» **Exercise aim**
From the first line of the records through the line containing "Calculations on orthorhombic FeGeNb", retype every line exactly and nothing else.

+++

DFT results

With optB88-vdW, we obtain for the (10-10) surface of Ti3W3Al2 [R32] (4.1 Å film) a density of states within about 0.2 eV of the Fermi level of 0.985 states/eV per atom.
With HSE06+D3(BJ), we obtain for a sheet of monoclinic MoS2Se2Ta [P2/m] (1L) a calculated band gap of 0.0 eV.
Calculations on orthorhombic FeGeNb [Pnma] with r2SCAN yield a calculated band gap of 0.0 eV.
Calculations on Hf2CoSb [P21/m] with HSEsol yield a calculated band gap of 0.0 eV.
Calculations on tetragonal AlTa (001) [I4_1/amd] (thickness t = 10.7 Å) with HSE06 yield a calculated band gap of 0.0 eV. Experiment gives bulk AlTa (phase not stated) a band gap of 0 eV (metallic, no gap).
Calculations on orthorhombic Mo3Nb2Ta (010) [Cmmm] (thickness t = 9.2 Å) with PBEsol yield a density of states within about 0.2 eV of the Fermi level of 0.818 states/eV per atom.
With PBEsol+DMFT, we obtain for orthorhombic Ba2CaO6Pd3 [Fmmm] a largest lasting moment of a d shell in the paramagnet of 0.020 μB and a largest instantaneous moment of a d shell of 0.832 μB.
With PBEsol, we obtain for orthorhombic AlCu3Ti2W10 [Fmm2] a bulk modulus of 249 GPa.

| Crystal | System | Method | Remark | Result |
|---|---|---|---|---|
| gas-phase protolysis RhCp(CO)2 + CH3OH → Rh(CH3O)(CO)2 + CpH | - | transition-state theory with Eckart tunneling on ωB97M-V//ωB97X-D3(BJ) | this method missed its lab check on rates | log₁₀ of the second-order rate constant (cm³ molecule⁻¹ s⁻¹) in the infinite-pressure limit at 100 °C -33.3; log₁₀ of the second-order rate constant (cm³ molecule⁻¹ s⁻¹) in the infinite-pressure limit at 200 °C -28.0; log₁₀ of the second-order rate constant (cm³ molecule⁻¹ s⁻¹) in the infinite-pressure limit at 300 °C -24.9; log₁₀ of the second-order rate constant (cm³ molecule⁻¹ s⁻¹) in the infinite-pressure limit at 400 °C -23.1 |
| MoOCl4 + N2H4 → Mo(NH2NH)(OH)Cl4 (addition, gas phase) | - | transition-state theory with Eckart tunneling on PW6B95-D3(BJ)//ωB97X-D3(BJ) | not checked against measurements; may be far slower at low pressure | log₁₀ of the second-order rate constant (cm³ molecule⁻¹ s⁻¹) in the infinite-pressure limit at 100 °C -20.5; log₁₀ of the second-order rate constant (cm³ molecule⁻¹ s⁻¹) in the infinite-pressure limit at 200 °C -19.5; log₁₀ of the second-order rate constant (cm³ molecule⁻¹ s⁻¹) in the infinite-pressure limit at 300 °C -18.8; log₁₀ of the second-order rate constant (cm³ molecule⁻¹ s⁻¹) in the infinite-pressure limit at 400 °C -18.2 |
| bimolecular gas-phase exchange MoF6 + TiCl4 → MoClF5 + TiCl3F | - | transition-state theory with Eckart tunneling on PBE0-D3(BJ)//ωB97X-D3(BJ) (ωB97X-V for some structures) | not checked against measurements | log₁₀ of the second-order rate constant (cm³ molecule⁻¹ s⁻¹) in the infinite-pressure limit at 100 °C -21.9; log₁₀ of the second-order rate constant (cm³ molecule⁻¹ s⁻¹) in the infinite-pressure limit at 200 °C -20.4; log₁₀ of the second-order rate constant (cm³ molecule⁻¹ s⁻¹) in the infinite-pressure limit at 300 °C -19.4; log₁₀ of the second-order rate constant (cm³ molecule⁻¹ s⁻¹) in the infinite-pressure limit at 400 °C -18.6 |
| gas-phase abstraction Ru(cymene)(chd) + H → Ru(cyclo[C(C(CH3)2)CHCHC(CH3)CHCH])(chd) + H2 | chd: 1,3-cyclohexadiene, cymene: p-cymene | transition-state theory with Eckart tunneling on ωB97M-V//ωB97X-D3(BJ) | not checked against measurements | log₁₀ of the second-order rate constant (cm³ molecule⁻¹ s⁻¹) in the infinite-pressure limit at 100 °C -13.4; log₁₀ of the second-order rate constant (cm³ molecule⁻¹ s⁻¹) in the infinite-pressure limit at 200 °C -12.8; log₁₀ of the second-order rate constant (cm³ molecule⁻¹ s⁻¹) in the infinite-pressure limit at 300 °C -12.4; log₁₀ of the second-order rate constant (cm³ molecule⁻¹ s⁻¹) in the infinite-pressure limit at 400 °C -12.1 |
Computed values

Compound	Symmetry	System	Functional	Remark	Result
a-SiO2 surface, OH coverage 4.1 nm⁻²	-	reaction (O)2HfCl2* + H2O → (O)2HfCl(OH)* + HCl (co-reactant's ligand exchange; following O-H* + HfCl4 → O-HfCl3* + HCl and then O-H* + O-HfCl3* → (O)2HfCl2* + HCl; the grafted Hf is bonded to two O and one OH of the surface), 1.45 nm² supercell	ωB97M-V//r2SCAN+rVV10	r2SCAN+rVV10 missed its lab check on barriers; no saddle was found; one patch of a glass that a learned potential made	E_a (relative to the adsorbed state) 1.47 eV
gas-phase electron-impact dissociative ionization Rh(OH) + e⁻ → OH⁺ + Rh + 2e⁻	-	-	r2SCAN-D4//ωB97X-D3(BJ)	not checked against measurements; a ground state's spin is unsure; an atom's spin-orbit lowering may be too small	thermodynamic threshold energy at 0 K 16.05 eV
TaB2	P6/mmm	aluminum diffusion via vacancies, on the Ta sublattice, in a pair with one Ta vacancy	optB86b-vdW on r2SCAN geometries	not checked against measurements	solute–vacancy binding energy (positive = attractive) 0.02 eV
AuAl2	Fm-3m	F at a vacancy trap on the Au sublattice	RPBE on rescaled r2SCAN geometries	not checked against measurements	log10 of the vacancy concentration per host atom required to trap 50% of the F at 100 °C -21.9; log10 of the vacancy concentration per host atom required to trap 50% of the F at 400 °C -12.2; log10 of the vacancy concentration per host atom required to trap 50% of the F at 800 °C -7.7
Ru2Al3	I4/mmm	Co on Al's site, the 4e Al site	RPBE + defect scattering theory	not checked against measurements; the functionals differ widely	direction-averaged residual resistivity per atomic percent in the dilute limit 34.9 μΩ cm per at.%
Rh	Fm-3m	Mo solute	optB86b-vdW on r2SCAN geometries	the same calculation in r2SCAN missed its lab check on differences between solutes; this route is in doubt	Q_vac (equilibrium, from the most stable site) 4.09 eV
breakup of the free negative ion AlF2I⁻ into AlFI and F⁻ fragments	-	-	ωB97M-V//ωB97X-D3(BJ)	not checked against measurements	dissociation energy at 0 K 4.40 eV
I-for-N substitution in a suspended h-BN monolayer	-	-	HSE06	such sites, shapes and spins missed their lab check	total spin magnetisation (q = 0) 0.0 μ_B; shortest I–B bond length, charge state 0 2.23 angstrom; Q_B(I) at q = 0 -0.39 e; total spin magnetisation (q = -1) 1 μ_B; shortest I–B bond length, charge state -1 2.36 angstrom; Q_B(I) at q = -1 -0.54 e
Ni	Fm-3m	F at a vacancy trap site, ferromagnetic state, vacancies in thermal equilibrium, HF and H2 partial pressures both 1 bar, provided no compound forms	r2SCAN on rescaled RPBE geometries	not checked against measurements; this functional tends to overestimate metals' moments	log10 of the fluorine solubility (atoms per host atom) at 100 °C -43.2; log10 of the fluorine solubility (atoms per host atom) at 400 °C -25.1; log10 of the fluorine solubility (atoms per host atom) at 800 °C -16.6
gaseous TaCl4(NEt2)	-	name: tetrachloro(diethylamido)tantalum	ωB97M-V without VV10//ωB97X-D3(BJ)	-	μ 4.96 D
diamond cubic Si	Fd-3m	Sc on Si's site, net spin 1 μB at charge 0 and 0 μB at charge -1	DD-r2SCAN	from an extrapolated curve; such barriers missed their lab check, and real ones can be far lower	hole capture barrier E_b (classical, CCD, initial charge state q = -1) 0.03 eV; Marcus-theory energy barrier to hole capture, initial charge -1 0.02 eV
gas-phase dissociative ionization e⁻ + Me2O → OCH3⁺ (rearranged) + CH3 + 2 e⁻	-	parent molecule: dimethyl ether	ωB97M-V//ωB97X-D3(BJ)	-	thermodynamic threshold energy at 0 K 10.66 eV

Simulation summary

Calculations on substitutional As on the In site (As_In) in zinc-blende indium(III) phosphide (F-43m, no. 216) (with 1 × 10²⁰ cm⁻³ of charge-neutral defects) with r2SCAN + T-matrix and Boltzmann transport (remark: this method missed its lab check) yield an average phonon-defect scattering rate at 0.5 THz of 0.76 ns⁻¹, an average phonon-defect scattering rate at 1 THz of 27 ns⁻¹, an average phonon-defect scattering rate at 1.5 THz of 150 ns⁻¹, an average phonon-defect scattering rate at 2 THz of 52 ns⁻¹ and an average phonon-defect scattering rate at 3 THz of 59 ns⁻¹.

+++

» **Task answer**
DFT results

With optB88-vdW, we obtain for the (10-10) surface of Ti3W3Al2 [R32] (4.1 Å film) a density of states within about 0.2 eV of the Fermi level of 0.985 states/eV per atom.
With HSE06+D3(BJ), we obtain for a sheet of monoclinic MoS2Se2Ta [P2/m] (1L) a calculated band gap of 0.0 eV.
Calculations on orthorhombic FeGeNb [Pnma] with r2SCAN yield a calculated band gap of 0.0 eV.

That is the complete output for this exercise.